* TASK INSTRUCTIONS *
Beginning with the first line, please return the entries exactly through the line that contains "Si 23.396 -6.161 -0.003", and leave out all later lines.

Dataset entries

Relaxed structures from a DFT study of B on Si's site at the Lomer edge dislocation in Si (Fd-3m)

They can include metastable forms and reference structures, such as a clean host or a free molecule. Learned potentials proposed many of the starting structures, and made any amorphous part.

The defect in the dipole's cell (BSi559, charge -1), relaxed in r2SCAN:
560
Lattice="19.118 -19.3038 -1.9265 19.1181 19.3038 1.9234 0 0 15.3992" pbc="T T T"
Si 19.19 -17.246 0
Si 21.209 -15.866 -0.002
Si 17.377 -15.842 -0.001
Si 15.883 -11.683 0.003
Si 19.619 -11.74 -0.001
Si 23.464 -11.731 -0.002
Si 25.446 -10.366 -0.002
Si 14.014 -10.332 0.02
Si 17.773 -10.322 0
Si 21.545 -10.346 -0.002
Si 8.274 -6.479 0.001
Si 12.112 -6.478 0.001
Si 15.82 -6.317 0
Si 19.528 -6.195 -0.002
Si 23.396 -6.161 -0.003
Si 27.351 -6.027 -0.003
Si 31.274 -6.027 -0.002
Si 10.193 -5.242 0
Si 6.493 -5.028 0
Si 13.894 -5.027 -0.001
Si 17.572 -4.821 -0.002
Si 21.392 -4.805 -0.002
Si 25.288 -4.732 -0.003
Si 33.336 -4.732 -0.002
Si 29.312 -4.561 -0.002
Si 9.002 -1.246 -0.001
Si 11.384 -1.246 -0.001
Si 5.408 -0.766 0
Si 14.977 -0.766 -0.001
Si 1.536 -0.709 0
Si 18.851 -0.709 -0.001
Si 22.727 -0.661 -0.001
Si 35.897 -0.661 -0.002
Si 26.679 -0.512 0.01
Si 31.946 -0.512 0.009
Si 12.095 -11.618 0.052
Si 18.846 -18.593 1.924
Si 17.542 -14.482 1.923
Si 21.378 -14.494 1.923
Si 19.507 -13.11 1.923
Si 23.385 -13.135 1.922
Si 15.776 -12.995 1.924
Si 10.194 -9.029 1.924
Si 14.042 -9.022 1.924
Si 17.779 -8.985 1.924
Si 21.548 -8.953 1.922
Si 25.448 -8.93 1.922
Si 29.312 -8.921 1.922
Si 8.267 -7.757 1.924
Si 12.12 -7.756 1.924
Si 15.884 -7.631 1.924
Si 19.622 -7.562 1.923
Si 23.467 -7.565 1.922
Si 27.375 -7.477 1.922
Si 10.193 -3.995 1.924
Si 6.583 -3.725 1.925
Si 13.804 -3.725 1.924
Si 17.387 -3.463 1.923
Si 21.215 -3.434 1.923
Si 25.165 -3.333 1.921
Si 33.46 -3.334 1.922
Si 29.313 -3.099 1.923
Si 8.505 -2.479 1.924
Si 11.882 -2.48 1.924
Si 4.986 -2.101 1.925
Si 15.4 -2.1 1.923
Si 19.196 -2.054 1.924
Si 23.055 -2.017 1.923
Si 35.568 -2.017 1.922
Si 27.058 -1.882 1.924
Si 31.566 -1.882 1.924
Si 7.936 1.895 1.924
Si 12.45 1.895 1.924
Si 3.933 2.022 1.925
Si 16.454 2.023 1.924
Si 20.315 2.057 1.925
Si 24.117 2.105 1.925
Si 34.506 2.106 1.923
Si 27.67 2.546 1.95
Si 30.954 2.547 1.95
Si 10.193 3.111 1.924
Si 6.04 3.343 1.924
Si 14.346 3.343 1.924
Si 18.296 3.437 1.924
Si 22.129 3.46 1.925
Si 25.711 3.728 1.938
Si 32.912 3.73 1.937
Si 8.256 7.487 1.924
Si 12.132 7.487 1.924
Si 16.041 7.572 1.924
Si 19.887 7.563 1.925
Si 23.623 7.621 1.927
Si 10.194 8.931 1.924
Si 14.059 8.937 1.924
Si 17.961 8.956 1.924
Si 21.733 8.981 1.925
Si 25.493 8.97 1.944
Si 29.312 8.995 1.92
Si 23.685 12.986 1.924
Si 16.11 13.141 1.924
Si 19.977 13.108 1.924
Si 18.113 14.499 1.924
Si 21.932 14.482 1.923
Si 27.412 7.685 1.976
Si 29.311 4.129 2.16
Si 19.19 -17.247 3.847
Si 21.209 -15.867 3.848
Si 17.377 -15.843 3.847
Si 15.882 -11.682 3.845
Si 19.619 -11.741 3.847
Si 23.464 -11.731 3.847
Si 12.096 -11.618 3.794
Si 25.445 -10.366 3.847
Si 14.013 -10.332 3.829
Si 17.772 -10.322 3.847
Si 21.544 -10.346 3.847
Si 8.274 -6.479 3.847
Si 12.112 -6.478 3.847
Si 15.82 -6.317 3.848
Si 19.528 -6.195 3.848
Si 23.396 -6.162 3.847
Si 27.35 -6.028 3.847
Si 31.274 -6.028 3.847
Si 10.193 -5.242 3.849
Si 6.493 -5.028 3.849
Si 13.894 -5.027 3.848
Si 17.572 -4.821 3.848
Si 21.392 -4.805 3.848
Si 25.288 -4.732 3.847
Si 33.336 -4.732 3.847
Si 29.312 -4.563 3.847
Si 9.002 -1.246 3.849
Si 11.384 -1.246 3.849
Si 5.409 -0.767 3.85
Si 14.977 -0.766 3.848
Si 1.537 -0.71 3.85
Si 18.85 -0.71 3.849
Si 22.725 -0.663 3.848
Si 35.898 -0.662 3.847
Si 26.668 -0.532 3.847
Si 31.956 -0.531 3.847
Si 7.544 0.544 3.849
Si 12.841 0.544 3.849
Si 3.601 0.667 3.85
Si 16.785 0.668 3.848
Si 20.659 0.711 3.848
Si 24.534 0.769 3.848
Si 34.091 0.77 3.847
Si 28.12 1.257 3.848
Si 30.504 1.257 3.848
Si 10.193 4.574 3.849
Si 6.163 4.743 3.849
Si 14.224 4.742 3.849
Si 18.127 4.81 3.849
Si 21.965 4.82 3.849
Si 25.686 5.052 3.848
Si 32.938 5.054 3.847
B 29.312 5.227 3.848
Si 8.228 6.038 3.849
Si 12.158 6.037 3.849
Si 16.119 6.168 3.849
Si 19.999 6.193 3.849
Si 23.73 6.308 3.848
Si 27.632 6.313 3.847
Si 30.992 6.314 3.846
Si 17.957 10.349 3.849
Si 21.727 10.319 3.848
Si 25.464 10.281 3.848
Si 14.058 10.374 3.849
Si 16.039 11.737 3.849
Si 19.882 11.74 3.849
Si 23.622 11.672 3.848
Si 12.131 11.827 3.849
Si 22.118 15.84 3.848
Si 18.29 15.87 3.849
Si 20.309 17.249 3.848
Si 29.312 4.128 5.536
Si 27.67 2.547 5.746
Si 30.954 2.546 5.747
Si 27.41 7.685 5.718
Si 18.845 -18.592 5.773
Si 17.57 -14.485 5.771
Si 21.389 -14.495 5.772
Si 19.524 -13.108 5.772
Si 23.392 -13.134 5.772
Si 15.815 -12.994 5.77
Si 10.193 -9.022 5.768
Si 14.031 -9.037 5.756
Si 17.776 -8.986 5.771
Si 21.547 -8.954 5.772
Si 25.447 -8.93 5.772
Si 29.312 -8.921 5.772
Si 8.265 -7.755 5.772
Si 12.121 -7.755 5.771
Si 15.875 -7.641 5.766
Si 19.62 -7.563 5.772
Si 23.466 -7.565 5.772
Si 27.374 -7.477 5.772
Si 10.193 -3.996 5.774
Si 6.583 -3.725 5.774
Si 13.804 -3.725 5.773
Si 17.386 -3.463 5.773
Si 21.215 -3.434 5.773
Si 25.165 -3.333 5.773
Si 33.459 -3.333 5.773
Si 29.313 -3.099 5.771
Si 8.505 -2.48 5.774
Si 11.881 -2.481 5.774
Si 4.986 -2.102 5.774
Si 15.4 -2.101 5.773
Si 19.195 -2.055 5.773
Si 23.055 -2.017 5.773
Si 35.568 -2.017 5.772
Si 27.058 -1.882 5.771
Si 31.566 -1.882 5.77
Si 7.936 1.895 5.774
Si 12.45 1.895 5.774
Si 3.933 2.022 5.774
Si 16.454 2.023 5.773
Si 20.316 2.057 5.772
Si 24.118 2.105 5.771
Si 34.507 2.106 5.769
Si 10.193 3.111 5.774
Si 6.04 3.343 5.774
Si 14.346 3.343 5.774
Si 18.296 3.437 5.773
Si 22.129 3.46 5.772
Si 25.712 3.729 5.758
Si 32.912 3.73 5.757
Si 8.255 7.487 5.774
Si 12.132 7.486 5.774
Si 16.041 7.572 5.774
Si 19.887 7.562 5.772
Si 23.623 7.621 5.769
Si 10.194 8.931 5.774
Si 14.059 8.937 5.774
Si 17.961 8.956 5.773
Si 21.733 8.981 5.772
Si 25.492 8.971 5.753
Si 29.312 8.993 5.774
Si 23.685 12.986 5.772
Si 16.11 13.141 5.774
Si 19.977 13.108 5.773
Si 18.113 14.499 5.774
Si 21.932 14.482 5.773
Si 29.312 5.2 7.603
Si 19.194 -17.248 7.698
Si 21.212 -15.866 7.697
Si 17.384 -15.84 7.697
Si 15.887 -11.682 7.696
Si 19.623 -11.739 7.697
Si 23.466 -11.731 7.697
Si 12.117 -11.57 7.69
Si 25.447 -10.365 7.697
Si 10.193 -10.295 7.698
Si 14.038 -10.302 7.695
Si 17.776 -10.321 7.697
Si 21.547 -10.344 7.697
Si 8.273 -6.479 7.697
Si 12.114 -6.479 7.696
Si 15.817 -6.323 7.693
Si 19.527 -6.196 7.697
Si 23.396 -6.161 7.697
Si 27.351 -6.027 7.697
Si 31.274 -6.027 7.697
Si 10.193 -5.244 7.698
Si 6.492 -5.028 7.698
Si 13.895 -5.028 7.698
Si 17.569 -4.825 7.695
Si 21.391 -4.805 7.698
Si 25.288 -4.732 7.697
Si 33.336 -4.732 7.697
Si 29.312 -4.561 7.697
Si 9.002 -1.247 7.699
Si 11.384 -1.247 7.699
Si 5.408 -0.767 7.699
Si 14.977 -0.766 7.698
Si 1.537 -0.71 7.7
Si 18.85 -0.71 7.698
Si 22.727 -0.661 7.697
Si 35.897 -0.661 7.696
Si 26.679 -0.512 7.685
Si 31.946 -0.512 7.685
Si 7.544 0.543 7.699
Si 12.841 0.543 7.699
Si 3.601 0.667 7.699
Si 16.785 0.668 7.698
Si 20.66 0.712 7.697
Si 24.535 0.774 7.695
Si 34.09 0.775 7.693
Si 28.125 1.293 7.672
Si 30.499 1.293 7.674
Si 10.193 4.574 7.699
Si 6.167 4.742 7.699
Si 14.22 4.742 7.699
Si 18.116 4.809 7.698
Si 21.936 4.818 7.697
Si 25.621 5.027 7.687
Si 33.002 5.027 7.687
Si 8.23 6.038 7.699
Si 12.156 6.037 7.699
Si 16.113 6.168 7.699
Si 19.982 6.195 7.698
Si 23.69 6.309 7.695
Si 27.413 6.468 7.682
Si 31.211 6.469 7.681
Si 17.958 10.348 7.698
Si 21.729 10.317 7.696
Si 25.474 10.266 7.68
Si 14.058 10.374 7.699
Si 16.039 11.737 7.699
Si 19.884 11.74 7.698
Si 23.63 11.662 7.691
Si 12.131 11.827 7.699
Si 22.118 15.84 7.698
Si 18.29 15.87 7.699
Si 20.309 17.249 7.698
Si 18.847 -18.593 9.623
Si 17.574 -14.485 9.623
Si 21.391 -14.495 9.622
Si 19.527 -13.107 9.623
Si 23.393 -13.134 9.622
Si 15.821 -12.991 9.623
Si 10.193 -9.017 9.623
Si 14.043 -9.02 9.623
Si 17.778 -8.986 9.623
Si 21.549 -8.952 9.623
Si 25.448 -8.929 9.623
Si 29.312 -8.92 9.622
Si 8.263 -7.751 9.624
Si 12.123 -7.75 9.623
Si 15.885 -7.63 9.624
Si 19.622 -7.563 9.623
Si 23.468 -7.563 9.623
Si 27.375 -7.475 9.623
Si 10.193 -3.998 9.624
Si 6.582 -3.726 9.624
Si 13.804 -3.726 9.623
Si 17.384 -3.468 9.623
Si 21.216 -3.433 9.622
Si 25.169 -3.326 9.618
Si 33.456 -3.327 9.618
Si 29.312 -3.094 9.62
Si 8.505 -2.482 9.623
Si 11.881 -2.482 9.624
Si 4.986 -2.102 9.624
Si 15.4 -2.101 9.623
Si 19.194 -2.058 9.623
Si 23.056 -2.015 9.622
Si 35.568 -2.015 9.621
Si 27.062 -1.87 9.614
Si 31.562 -1.87 9.614
Si 7.937 1.895 9.624
Si 12.449 1.895 9.624
Si 3.935 2.022 9.624
Si 16.452 2.022 9.623
Si 20.312 2.056 9.623
Si 24.112 2.105 9.621
Si 34.513 2.106 9.62
Si 27.628 2.491 9.618
Si 30.996 2.491 9.619
Si 10.193 3.111 9.624
Si 6.042 3.343 9.624
Si 14.344 3.343 9.624
Si 18.293 3.438 9.623
Si 22.122 3.462 9.623
Si 25.705 3.732 9.618
Si 32.919 3.733 9.617
Si 29.313 4.01 9.584
Si 8.256 7.487 9.624
Si 12.131 7.487 9.624
Si 16.039 7.572 9.624
Si 19.883 7.564 9.623
Si 23.618 7.621 9.62
Si 27.388 7.733 9.614
Si 10.193 8.931 9.624
Si 14.058 8.938 9.624
Si 17.958 8.958 9.624
Si 21.729 8.983 9.622
Si 25.467 9.001 9.619
Si 23.688 12.98 9.617
Si 16.11 13.141 9.624
Si 19.977 13.107 9.623
Si 18.114 14.498 9.623
Si 21.935 14.478 9.621
Si 19.194 -17.248 11.548
Si 21.212 -15.866 11.547
Si 17.384 -15.841 11.548
Si 19.623 -11.74 11.548
Si 23.466 -11.731 11.547
Si 25.447 -10.365 11.547
Si 10.194 -10.295 11.549
Si 17.776 -10.321 11.549
Si 21.547 -10.345 11.547
Si 19.528 -6.195 11.548
Si 23.399 -6.157 11.547
Si 27.351 -6.024 11.547
Si 31.273 -6.025 11.547
Si 10.193 -5.243 11.55
Si 6.492 -5.027 11.55
Si 13.895 -5.027 11.549
Si 21.392 -4.804 11.548
Si 25.292 -4.723 11.547
Si 33.333 -4.724 11.547
Si 29.312 -4.557 11.547
Si 9.002 -1.247 11.548
Si 11.384 -1.247 11.548
Si 5.409 -0.767 11.549
Si 14.977 -0.767 11.548
Si 1.538 -0.711 11.549
Si 18.849 -0.711 11.547
Si 22.726 -0.662 11.548
Si 35.899 -0.661 11.546
Si 26.67 -0.529 11.547
Si 31.955 -0.529 11.547
Si 7.545 0.543 11.549
Si 12.841 0.543 11.548
Si 3.602 0.667 11.549
Si 16.784 0.667 11.548
Si 20.658 0.711 11.547
Si 24.532 0.774 11.548
Si 34.093 0.775 11.546
Si 28.123 1.263 11.547
Si 30.502 1.263 11.548
Si 10.193 4.574 11.549
Si 6.168 4.742 11.549
Si 14.219 4.741 11.549
Si 18.114 4.809 11.548
Si 21.932 4.818 11.548
Si 25.612 5.026 11.547
Si 33.012 5.026 11.547
Si 29.312 5.226 11.548
Si 8.23 6.038 11.549
Si 12.156 6.037 11.549
Si 16.111 6.169 11.549
Si 19.979 6.196 11.548
Si 23.684 6.312 11.548
Si 27.399 6.47 11.547
Si 31.225 6.471 11.546
Si 17.956 10.35 11.549
Si 21.727 10.318 11.548
Si 25.462 10.283 11.548
Si 14.057 10.375 11.549
Si 16.038 11.739 11.55
Si 19.882 11.74 11.549
Si 23.62 11.673 11.548
Si 12.131 11.828 11.549
Si 22.12 15.835 11.548
Si 18.289 15.87 11.548
Si 20.311 17.246 11.548
Si 15.887 -11.682 11.551
Si 12.117 -11.57 11.555
Si 14.038 -10.302 11.552
Si 8.273 -6.479 11.551
Si 12.114 -6.478 11.55
Si 15.817 -6.323 11.554
Si 17.57 -4.825 11.551
Si 18.845 -18.591 13.474
Si 17.57 -14.485 13.474
Si 21.389 -14.495 13.473
Si 19.524 -13.108 13.473
Si 23.392 -13.135 13.472
Si 15.815 -12.994 13.476
Si 10.193 -9.021 13.478
Si 14.031 -9.038 13.491
Si 17.776 -8.986 13.475
Si 21.548 -8.953 13.472
Si 25.448 -8.929 13.472
Si 29.312 -8.92 13.472
Si 8.265 -7.754 13.476
Si 12.122 -7.754 13.475
Si 15.875 -7.642 13.481
Si 19.621 -7.563 13.473
Si 23.467 -7.564 13.471
Si 27.375 -7.475 13.472
Si 10.193 -3.995 13.474
Si 6.583 -3.725 13.475
Si 13.804 -3.725 13.474
Si 17.387 -3.463 13.473
Si 21.216 -3.433 13.472
Si 25.169 -3.326 13.476
Si 33.456 -3.326 13.476
Si 29.312 -3.094 13.474
Si 8.505 -2.48 13.473
Si 11.882 -2.481 13.474
Si 4.986 -2.101 13.475
Si 15.4 -2.1 13.473
Si 19.196 -2.054 13.473
Si 23.056 -2.015 13.473
Si 35.567 -2.014 13.472
Si 27.062 -1.869 13.48
Si 31.562 -1.87 13.48
Si 7.937 1.895 13.473
Si 12.449 1.895 13.473
Si 3.935 2.022 13.474
Si 16.452 2.022 13.473
Si 20.312 2.056 13.473
Si 24.112 2.105 13.474
Si 34.513 2.106 13.473
Si 27.629 2.491 13.476
Si 30.996 2.491 13.477
Si 10.193 3.111 13.474
Si 6.042 3.343 13.474
Si 14.344 3.342 13.474
Si 18.293 3.438 13.473
Si 22.122 3.462 13.474
Si 25.705 3.732 13.477
Si 32.919 3.733 13.477
Si 29.313 4.01 13.512
Si 8.256 7.487 13.474
Si 12.131 7.487 13.474
Si 16.039 7.572 13.474
Si 19.883 7.563 13.474
Si 23.618 7.621 13.475
Si 27.388 7.733 13.479
Si 10.193 8.931 13.474
Si 14.058 8.938 13.474
Si 17.958 8.957 13.474
Si 21.729 8.983 13.474
Si 25.467 9.001 13.477
Si 23.688 12.98 13.478
Si 16.107 13.146 13.474
Si 19.977 13.108 13.474
Si 18.113 14.5 13.473
Si 21.934 14.478 13.476
Si 7.544 0.544 15.399
Si 12.841 0.544 15.398
Si 3.601 0.668 15.399
Si 16.785 0.668 15.398
Si 20.66 0.712 15.399
Si 24.535 0.774 15.4
Si 34.09 0.775 15.399
Si 28.126 1.293 15.422
Si 30.499 1.293 15.423
Si 10.193 4.574 15.399
Si 6.167 4.742 15.399
Si 14.22 4.741 15.399
Si 18.116 4.809 15.399
Si 21.936 4.818 15.4
Si 25.621 5.027 15.407
Si 33.003 5.027 15.407
Si 8.23 6.038 15.398
Si 12.156 6.037 15.398
Si 16.113 6.168 15.399
Si 19.982 6.195 15.399
Si 23.691 6.309 15.4
Si 27.413 6.469 15.411
Si 31.212 6.47 15.411
Si 17.957 10.349 15.399
Si 21.729 10.317 15.4
Si 25.474 10.265 15.416
Si 14.058 10.374 15.398
Si 16.039 11.739 15.398
Si 19.884 11.74 15.399
Si 23.63 11.662 15.405
Si 12.131 11.828 15.398
Si 22.117 15.84 15.398
Si 18.289 15.871 15.398
Si 20.309 17.249 15.398
Si 29.313 5.201 15.493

* SOLUTION TO THE EXERCISE *
Relaxed structures from a DFT study of B on Si's site at the Lomer edge dislocation in Si (Fd-3m)

They can include metastable forms and reference structures, such as a clean host or a free molecule. Learned potentials proposed many of the starting structures, and made any amorphous part.

The defect in the dipole's cell (BSi559, charge -1), relaxed in r2SCAN:
560
Lattice="19.118 -19.3038 -1.9265 19.1181 19.3038 1.9234 0 0 15.3992" pbc="T T T"
Si 19.19 -17.246 0
Si 21.209 -15.866 -0.002
Si 17.377 -15.842 -0.001
Si 15.883 -11.683 0.003
Si 19.619 -11.74 -0.001
Si 23.464 -11.731 -0.002
Si 25.446 -10.366 -0.002
Si 14.014 -10.332 0.02
Si 17.773 -10.322 0
Si 21.545 -10.346 -0.002
Si 8.274 -6.479 0.001
Si 12.112 -6.478 0.001
Si 15.82 -6.317 0
Si 19.528 -6.195 -0.002
Si 23.396 -6.161 -0.003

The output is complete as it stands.